Return the records below word for word.

● **Information provided**:

%%

Calculated properties

crystal; symmetry; theory; surface energy per unit area [J/m^2]
AlTa3C(011) surface; Cmcm; r²SCAN; 2.77
Zr5Te4(120) surface; I4/m; r²SCAN; 0.63
Sc2YSb(010) surface; Cmcm; r²SCAN; 0.90
Rh3Ti4(10-10) surface; R-3; r²SCAN; 2.00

%%

● **Task result**:
Calculated properties

crystal; symmetry; theory; surface energy per unit area [J/m^2]
AlTa3C(011) surface; Cmcm; r²SCAN; 2.77
Zr5Te4(120) surface; I4/m; r²SCAN; 0.63
Sc2YSb(010) surface; Cmcm; r²SCAN; 0.90
Rh3Ti4(10-10) surface; R-3; r²SCAN; 2.00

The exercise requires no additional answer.